--- Problem description ---
Exactly as they appear, output all of the entries.

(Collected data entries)
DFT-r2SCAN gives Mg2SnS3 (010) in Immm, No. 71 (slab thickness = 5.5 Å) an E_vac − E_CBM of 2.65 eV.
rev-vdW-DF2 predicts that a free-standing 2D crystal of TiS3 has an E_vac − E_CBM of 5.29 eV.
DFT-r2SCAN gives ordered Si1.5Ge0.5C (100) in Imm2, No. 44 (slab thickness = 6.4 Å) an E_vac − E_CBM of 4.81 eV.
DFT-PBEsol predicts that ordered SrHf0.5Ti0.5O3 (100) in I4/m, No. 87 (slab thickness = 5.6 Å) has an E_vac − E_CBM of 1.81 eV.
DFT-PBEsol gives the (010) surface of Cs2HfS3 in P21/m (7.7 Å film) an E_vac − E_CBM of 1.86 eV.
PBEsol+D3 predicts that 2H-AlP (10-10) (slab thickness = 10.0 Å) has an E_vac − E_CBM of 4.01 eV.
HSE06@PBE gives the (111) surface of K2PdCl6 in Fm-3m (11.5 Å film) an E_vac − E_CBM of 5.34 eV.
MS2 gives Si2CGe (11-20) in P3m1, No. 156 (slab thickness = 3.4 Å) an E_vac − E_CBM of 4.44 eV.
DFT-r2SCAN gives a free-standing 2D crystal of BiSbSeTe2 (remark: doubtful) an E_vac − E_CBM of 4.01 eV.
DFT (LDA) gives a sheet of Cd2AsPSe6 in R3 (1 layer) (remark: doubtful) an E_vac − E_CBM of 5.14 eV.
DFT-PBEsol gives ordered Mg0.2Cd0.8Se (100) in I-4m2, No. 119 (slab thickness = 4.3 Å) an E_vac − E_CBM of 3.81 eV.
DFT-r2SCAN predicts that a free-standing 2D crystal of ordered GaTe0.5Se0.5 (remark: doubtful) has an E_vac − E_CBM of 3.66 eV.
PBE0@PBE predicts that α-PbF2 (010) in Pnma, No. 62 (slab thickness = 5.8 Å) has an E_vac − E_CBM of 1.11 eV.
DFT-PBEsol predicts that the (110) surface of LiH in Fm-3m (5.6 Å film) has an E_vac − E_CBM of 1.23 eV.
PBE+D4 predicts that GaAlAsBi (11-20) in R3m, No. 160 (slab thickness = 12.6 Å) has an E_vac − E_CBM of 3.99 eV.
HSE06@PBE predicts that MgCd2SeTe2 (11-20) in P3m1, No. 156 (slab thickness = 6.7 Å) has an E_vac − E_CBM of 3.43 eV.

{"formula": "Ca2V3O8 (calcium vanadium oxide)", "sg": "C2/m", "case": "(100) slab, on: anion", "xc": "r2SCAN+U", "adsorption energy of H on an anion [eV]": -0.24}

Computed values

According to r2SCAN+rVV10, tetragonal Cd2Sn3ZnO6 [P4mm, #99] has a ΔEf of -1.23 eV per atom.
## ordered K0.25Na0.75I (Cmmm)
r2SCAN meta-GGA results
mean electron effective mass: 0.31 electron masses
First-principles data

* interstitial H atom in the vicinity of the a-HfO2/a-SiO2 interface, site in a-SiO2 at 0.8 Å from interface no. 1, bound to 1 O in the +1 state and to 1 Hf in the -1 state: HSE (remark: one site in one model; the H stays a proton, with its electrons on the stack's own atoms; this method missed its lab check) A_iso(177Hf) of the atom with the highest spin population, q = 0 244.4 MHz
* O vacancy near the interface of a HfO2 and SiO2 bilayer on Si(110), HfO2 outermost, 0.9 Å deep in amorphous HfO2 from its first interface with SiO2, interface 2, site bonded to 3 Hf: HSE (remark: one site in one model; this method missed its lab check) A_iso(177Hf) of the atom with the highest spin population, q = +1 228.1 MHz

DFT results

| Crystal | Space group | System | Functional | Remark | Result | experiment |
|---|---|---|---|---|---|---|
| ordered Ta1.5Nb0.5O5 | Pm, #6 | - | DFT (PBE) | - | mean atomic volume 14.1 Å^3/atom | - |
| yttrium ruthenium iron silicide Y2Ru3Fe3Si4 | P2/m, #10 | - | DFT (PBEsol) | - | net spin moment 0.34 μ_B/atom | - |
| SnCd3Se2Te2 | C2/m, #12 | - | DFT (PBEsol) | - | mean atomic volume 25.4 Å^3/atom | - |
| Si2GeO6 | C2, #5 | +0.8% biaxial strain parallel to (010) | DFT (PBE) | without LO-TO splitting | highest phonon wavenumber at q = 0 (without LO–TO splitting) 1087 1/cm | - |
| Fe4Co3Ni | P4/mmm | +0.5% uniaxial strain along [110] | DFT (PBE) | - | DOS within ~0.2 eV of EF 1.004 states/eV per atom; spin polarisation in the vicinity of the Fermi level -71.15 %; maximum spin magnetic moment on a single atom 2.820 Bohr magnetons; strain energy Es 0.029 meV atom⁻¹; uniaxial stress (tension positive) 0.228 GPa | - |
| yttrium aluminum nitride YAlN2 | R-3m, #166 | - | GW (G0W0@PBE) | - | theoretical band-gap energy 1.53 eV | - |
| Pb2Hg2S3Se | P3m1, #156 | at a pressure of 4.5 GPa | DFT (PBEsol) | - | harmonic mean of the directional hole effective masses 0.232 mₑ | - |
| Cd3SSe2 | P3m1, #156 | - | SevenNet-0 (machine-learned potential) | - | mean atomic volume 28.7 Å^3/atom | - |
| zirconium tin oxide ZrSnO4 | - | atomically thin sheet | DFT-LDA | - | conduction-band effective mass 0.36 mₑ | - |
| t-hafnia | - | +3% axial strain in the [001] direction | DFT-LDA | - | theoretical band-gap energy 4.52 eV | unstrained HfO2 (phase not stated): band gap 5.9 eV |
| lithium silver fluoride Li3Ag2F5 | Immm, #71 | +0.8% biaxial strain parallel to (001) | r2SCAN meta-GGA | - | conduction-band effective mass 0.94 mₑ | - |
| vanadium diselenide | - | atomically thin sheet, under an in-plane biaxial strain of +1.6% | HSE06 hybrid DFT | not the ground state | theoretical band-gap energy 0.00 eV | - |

--- Written answer ---
DFT-r2SCAN gives Mg2SnS3 (010) in Immm, No. 71 (slab thickness = 5.5 Å) an E_vac − E_CBM of 2.65 eV.
rev-vdW-DF2 predicts that a free-standing 2D crystal of TiS3 has an E_vac − E_CBM of 5.29 eV.
DFT-r2SCAN gives ordered Si1.5Ge0.5C (100) in Imm2, No. 44 (slab thickness = 6.4 Å) an E_vac − E_CBM of 4.81 eV.
DFT-PBEsol predicts that ordered SrHf0.5Ti0.5O3 (100) in I4/m, No. 87 (slab thickness = 5.6 Å) has an E_vac − E_CBM of 1.81 eV.
DFT-PBEsol gives the (010) surface of Cs2HfS3 in P21/m (7.7 Å film) an E_vac − E_CBM of 1.86 eV.
PBEsol+D3 predicts that 2H-AlP (10-10) (slab thickness = 10.0 Å) has an E_vac − E_CBM of 4.01 eV.
HSE06@PBE gives the (111) surface of K2PdCl6 in Fm-3m (11.5 Å film) an E_vac − E_CBM of 5.34 eV.
MS2 gives Si2CGe (11-20) in P3m1, No. 156 (slab thickness = 3.4 Å) an E_vac − E_CBM of 4.44 eV.
DFT-r2SCAN gives a free-standing 2D crystal of BiSbSeTe2 (remark: doubtful) an E_vac − E_CBM of 4.01 eV.
DFT (LDA) gives a sheet of Cd2AsPSe6 in R3 (1 layer) (remark: doubtful) an E_vac − E_CBM of 5.14 eV.
DFT-PBEsol gives ordered Mg0.2Cd0.8Se (100) in I-4m2, No. 119 (slab thickness = 4.3 Å) an E_vac − E_CBM of 3.81 eV.
DFT-r2SCAN predicts that a free-standing 2D crystal of ordered GaTe0.5Se0.5 (remark: doubtful) has an E_vac − E_CBM of 3.66 eV.
PBE0@PBE predicts that α-PbF2 (010) in Pnma, No. 62 (slab thickness = 5.8 Å) has an E_vac − E_CBM of 1.11 eV.
DFT-PBEsol predicts that the (110) surface of LiH in Fm-3m (5.6 Å film) has an E_vac − E_CBM of 1.23 eV.
PBE+D4 predicts that GaAlAsBi (11-20) in R3m, No. 160 (slab thickness = 12.6 Å) has an E_vac − E_CBM of 3.99 eV.
HSE06@PBE predicts that MgCd2SeTe2 (11-20) in P3m1, No. 156 (slab thickness = 6.7 Å) has an E_vac − E_CBM of 3.43 eV.

{"formula": "Ca2V3O8 (calcium vanadium oxide)", "sg": "C2/m", "case": "(100) slab, on: anion", "xc": "r2SCAN+U", "adsorption energy of H on an anion [eV]": -0.24}

Computed values

According to r2SCAN+rVV10, tetragonal Cd2Sn3ZnO6 [P4mm, #99] has a ΔEf of -1.23 eV per atom.
## ordered K0.25Na0.75I (Cmmm)
r2SCAN meta-GGA results
mean electron effective mass: 0.31 electron masses
First-principles data

* interstitial H atom in the vicinity of the a-HfO2/a-SiO2 interface, site in a-SiO2 at 0.8 Å from interface no. 1, bound to 1 O in the +1 state and to 1 Hf in the -1 state: HSE (remark: one site in one model; the H stays a proton, with its electrons on the stack's own atoms; this method missed its lab check) A_iso(177Hf) of the atom with the highest spin population, q = 0 244.4 MHz
* O vacancy near the interface of a HfO2 and SiO2 bilayer on Si(110), HfO2 outermost, 0.9 Å deep in amorphous HfO2 from its first interface with SiO2, interface 2, site bonded to 3 Hf: HSE (remark: one site in one model; this method missed its lab check) A_iso(177Hf) of the atom with the highest spin population, q = +1 228.1 MHz

DFT results

| Crystal | Space group | System | Functional | Remark | Result | experiment |
|---|---|---|---|---|---|---|
| ordered Ta1.5Nb0.5O5 | Pm, #6 | - | DFT (PBE) | - | mean atomic volume 14.1 Å^3/atom | - |
| yttrium ruthenium iron silicide Y2Ru3Fe3Si4 | P2/m, #10 | - | DFT (PBEsol) | - | net spin moment 0.34 μ_B/atom | - |
| SnCd3Se2Te2 | C2/m, #12 | - | DFT (PBEsol) | - | mean atomic volume 25.4 Å^3/atom | - |
| Si2GeO6 | C2, #5 | +0.8% biaxial strain parallel to (010) | DFT (PBE) | without LO-TO splitting | highest phonon wavenumber at q = 0 (without LO–TO splitting) 1087 1/cm | - |
| Fe4Co3Ni | P4/mmm | +0.5% uniaxial strain along [110] | DFT (PBE) | - | DOS within ~0.2 eV of EF 1.004 states/eV per atom; spin polarisation in the vicinity of the Fermi level -71.15 %; maximum spin magnetic moment on a single atom 2.820 Bohr magnetons; strain energy Es 0.029 meV atom⁻¹; uniaxial stress (tension positive) 0.228 GPa | - |
| yttrium aluminum nitride YAlN2 | R-3m, #166 | - | GW (G0W0@PBE) | - | theoretical band-gap energy 1.53 eV | - |
| Pb2Hg2S3Se | P3m1, #156 | at a pressure of 4.5 GPa | DFT (PBEsol) | - | harmonic mean of the directional hole effective masses 0.232 mₑ | - |
| Cd3SSe2 | P3m1, #156 | - | SevenNet-0 (machine-learned potential) | - | mean atomic volume 28.7 Å^3/atom | - |
| zirconium tin oxide ZrSnO4 | - | atomically thin sheet | DFT-LDA | - | conduction-band effective mass 0.36 mₑ | - |
| t-hafnia | - | +3% axial strain in the [001] direction | DFT-LDA | - | theoretical band-gap energy 4.52 eV | unstrained HfO2 (phase not stated): band gap 5.9 eV |
| lithium silver fluoride Li3Ag2F5 | Immm, #71 | +0.8% biaxial strain parallel to (001) | r2SCAN meta-GGA | - | conduction-band effective mass 0.94 mₑ | - |
| vanadium diselenide | - | atomically thin sheet, under an in-plane biaxial strain of +1.6% | HSE06 hybrid DFT | not the ground state | theoretical band-gap energy 0.00 eV | - |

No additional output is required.